Directions
Copy out the final stretch of the listing: the line that contains "GaHf3N2 (P63/mmc), (10-10) surface" and all lines after it, exactly as they appear.

(Beginning of Information)

Values estimated by a neural network for possibly hypothetical materials

Al(111)/ZnO(10−10)
functional: ML-r2SCAN+rVV10 with HSE06 band edges
barrier height ΦBn: -0.37 eV

Cs2LiAlAsP (Pbam)
functional: ML-r2SCAN+rVV10
predicted band-gap energy: 1.44 eV

zinc magnesium tungsten nitride Zn2MgWN4 (I-4), (110) facet
functional: ML-r²SCAN
specific surface energy: 1.80 J m⁻²

GaHf3N2 (P63/mmc), (10-10) surface
functional: an ML model of the study of adsorption in HSE06 (starting from r2SCAN's structures)
N adsorption energy (HSE06): -1.65 eV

(End of Information)

Expected output
GaHf3N2 (P63/mmc), (10-10) surface
functional: an ML model of the study of adsorption in HSE06 (starting from r2SCAN's structures)
N adsorption energy (HSE06): -1.65 eV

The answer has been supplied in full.